DIRECTIONS →
Copy the lines below verbatim. Begin with the first and end with the line containing "monoclinic Cu7Ni3 (space".

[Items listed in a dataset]
BEGIN

Simulation summary

monoclinic Cu7Ni3 (space group Cm, no. 8) by HSE06 (remark: doubtful: it includes the strain energy of another functional's geometry) -> E_form 0.10 eV atom⁻¹
Zr3Pd3Al2Ga (space group Amm2) by LDA (remark: doubtful: it includes the strain energy of another functional's geometry) -> E_form -0.81 eV atom⁻¹
monoclinic Lu2NbO7Ti (space group Cm, no. 8) by MACE-MPA-0 (machine-learned potential) -> E_form -3.34 eV atom⁻¹
tetragonal Ba2S4Sc (space group I4/mmm, no. 139) by TM -> E_form -1.96 eV atom⁻¹
hexagonal RuSeTeTi6 (space group P-62m, no. 189) by MS-B86bl (remark: doubtful: it includes the strain energy of another functional's geometry) -> E_form -0.56 eV atom⁻¹
Ru4IrCoSi2 (space group P-4m2) by PET-OMat-S (machine-learned potential) -> E_form -0.03 eV atom⁻¹
tetragonal Co4CuV5 (space group P4/mmm, no. 123) by PET-OMat-S (machine-learned potential) -> E_form -0.09 eV atom⁻¹
triclinic Al5CoIrTa (space group P1, no. 1) by HSE06 (remark: doubtful: it includes the strain energy of another functional's geometry) -> E_form -0.37 eV atom⁻¹
tetragonal AuCu2In (space group P4/mmm, no. 123) by r2SCAN -> E_form -0.07 eV atom⁻¹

END

EXERCISE ANSWER →
Simulation summary

monoclinic Cu7Ni3 (space group Cm, no. 8) by HSE06 (remark: doubtful: it includes the strain energy of another functional's geometry) -> E_form 0.10 eV atom⁻¹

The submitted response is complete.